**Prompt**
Exactly the line with "Yes — the room-temperature ML-estimated bandgap of HfBeN2" and the lines that follow it, through the closing line of the entries, should be restated, with nothing left out or added.

..........

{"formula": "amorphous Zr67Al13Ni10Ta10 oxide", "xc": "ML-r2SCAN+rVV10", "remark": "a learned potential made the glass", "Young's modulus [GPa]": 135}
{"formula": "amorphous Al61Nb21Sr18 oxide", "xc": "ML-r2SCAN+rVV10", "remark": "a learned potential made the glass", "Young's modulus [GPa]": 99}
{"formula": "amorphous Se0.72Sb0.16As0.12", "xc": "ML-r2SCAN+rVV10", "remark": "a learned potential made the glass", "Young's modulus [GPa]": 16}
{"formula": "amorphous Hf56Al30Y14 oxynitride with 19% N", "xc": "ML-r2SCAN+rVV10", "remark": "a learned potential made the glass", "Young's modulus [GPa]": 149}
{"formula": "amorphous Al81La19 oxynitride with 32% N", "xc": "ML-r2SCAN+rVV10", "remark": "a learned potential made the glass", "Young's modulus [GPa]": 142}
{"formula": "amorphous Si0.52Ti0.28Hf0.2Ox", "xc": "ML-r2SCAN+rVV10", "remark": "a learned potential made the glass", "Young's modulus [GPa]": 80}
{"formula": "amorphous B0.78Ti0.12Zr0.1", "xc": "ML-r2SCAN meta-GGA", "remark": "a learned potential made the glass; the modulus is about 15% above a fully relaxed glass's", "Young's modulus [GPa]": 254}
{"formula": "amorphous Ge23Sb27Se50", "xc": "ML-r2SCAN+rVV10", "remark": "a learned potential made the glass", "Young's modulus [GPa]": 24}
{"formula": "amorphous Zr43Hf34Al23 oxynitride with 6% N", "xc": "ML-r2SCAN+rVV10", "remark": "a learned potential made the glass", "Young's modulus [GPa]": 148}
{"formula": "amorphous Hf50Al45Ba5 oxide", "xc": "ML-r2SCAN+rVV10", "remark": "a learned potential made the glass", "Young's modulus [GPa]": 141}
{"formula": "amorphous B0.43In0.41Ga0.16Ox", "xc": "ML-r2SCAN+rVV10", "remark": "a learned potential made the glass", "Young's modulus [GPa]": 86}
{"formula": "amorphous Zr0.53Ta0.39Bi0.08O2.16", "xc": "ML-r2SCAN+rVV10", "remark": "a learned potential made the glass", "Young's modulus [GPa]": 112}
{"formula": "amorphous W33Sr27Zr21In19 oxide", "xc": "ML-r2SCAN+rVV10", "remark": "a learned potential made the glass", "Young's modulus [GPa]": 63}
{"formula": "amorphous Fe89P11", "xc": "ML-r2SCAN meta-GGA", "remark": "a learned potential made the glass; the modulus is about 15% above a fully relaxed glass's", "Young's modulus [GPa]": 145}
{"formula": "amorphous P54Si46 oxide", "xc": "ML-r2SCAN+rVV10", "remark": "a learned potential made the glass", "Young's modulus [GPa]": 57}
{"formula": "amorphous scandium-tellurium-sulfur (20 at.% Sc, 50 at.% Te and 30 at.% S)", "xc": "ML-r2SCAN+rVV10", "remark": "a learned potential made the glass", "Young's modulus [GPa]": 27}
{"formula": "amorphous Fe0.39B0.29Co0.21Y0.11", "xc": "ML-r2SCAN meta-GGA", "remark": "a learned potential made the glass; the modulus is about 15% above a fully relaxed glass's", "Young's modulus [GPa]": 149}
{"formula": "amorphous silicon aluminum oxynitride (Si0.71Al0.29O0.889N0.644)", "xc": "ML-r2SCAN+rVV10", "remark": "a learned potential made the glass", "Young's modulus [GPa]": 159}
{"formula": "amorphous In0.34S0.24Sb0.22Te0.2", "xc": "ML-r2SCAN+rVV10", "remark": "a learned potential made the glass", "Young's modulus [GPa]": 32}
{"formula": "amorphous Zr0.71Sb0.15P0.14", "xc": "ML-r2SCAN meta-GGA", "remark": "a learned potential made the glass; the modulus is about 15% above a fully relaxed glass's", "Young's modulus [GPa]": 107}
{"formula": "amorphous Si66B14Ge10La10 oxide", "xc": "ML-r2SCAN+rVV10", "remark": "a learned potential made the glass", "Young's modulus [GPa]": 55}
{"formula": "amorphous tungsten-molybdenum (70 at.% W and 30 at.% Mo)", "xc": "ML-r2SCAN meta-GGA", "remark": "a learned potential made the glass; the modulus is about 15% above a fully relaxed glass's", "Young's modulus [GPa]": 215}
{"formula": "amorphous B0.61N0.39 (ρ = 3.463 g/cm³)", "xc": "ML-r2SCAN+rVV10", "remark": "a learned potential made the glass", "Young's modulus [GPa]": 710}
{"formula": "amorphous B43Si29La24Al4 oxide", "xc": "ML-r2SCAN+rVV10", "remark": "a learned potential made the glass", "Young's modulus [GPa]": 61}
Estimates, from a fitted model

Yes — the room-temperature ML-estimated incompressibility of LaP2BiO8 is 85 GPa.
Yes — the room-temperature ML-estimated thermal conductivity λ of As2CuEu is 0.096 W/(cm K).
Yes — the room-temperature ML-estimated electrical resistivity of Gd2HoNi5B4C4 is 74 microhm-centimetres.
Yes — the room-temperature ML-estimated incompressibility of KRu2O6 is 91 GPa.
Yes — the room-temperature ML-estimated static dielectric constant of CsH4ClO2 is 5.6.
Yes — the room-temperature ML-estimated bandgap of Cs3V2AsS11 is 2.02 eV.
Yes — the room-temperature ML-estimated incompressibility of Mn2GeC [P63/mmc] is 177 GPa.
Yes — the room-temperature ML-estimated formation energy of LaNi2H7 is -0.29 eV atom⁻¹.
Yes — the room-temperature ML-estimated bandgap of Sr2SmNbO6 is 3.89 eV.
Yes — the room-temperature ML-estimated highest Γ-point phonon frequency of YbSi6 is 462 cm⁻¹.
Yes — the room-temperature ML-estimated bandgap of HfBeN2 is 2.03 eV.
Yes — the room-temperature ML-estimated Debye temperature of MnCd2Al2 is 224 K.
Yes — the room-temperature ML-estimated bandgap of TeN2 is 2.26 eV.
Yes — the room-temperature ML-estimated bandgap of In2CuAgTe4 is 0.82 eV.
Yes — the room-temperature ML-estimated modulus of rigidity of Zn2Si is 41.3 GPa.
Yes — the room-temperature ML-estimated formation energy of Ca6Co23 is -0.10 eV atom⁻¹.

..........

**Output of the exercise**
Yes — the room-temperature ML-estimated bandgap of HfBeN2 is 2.03 eV.
Yes — the room-temperature ML-estimated Debye temperature of MnCd2Al2 is 224 K.
Yes — the room-temperature ML-estimated bandgap of TeN2 is 2.26 eV.
Yes — the room-temperature ML-estimated bandgap of In2CuAgTe4 is 0.82 eV.
Yes — the room-temperature ML-estimated modulus of rigidity of Zn2Si is 41.3 GPa.
Yes — the room-temperature ML-estimated formation energy of Ca6Co23 is -0.10 eV atom⁻¹.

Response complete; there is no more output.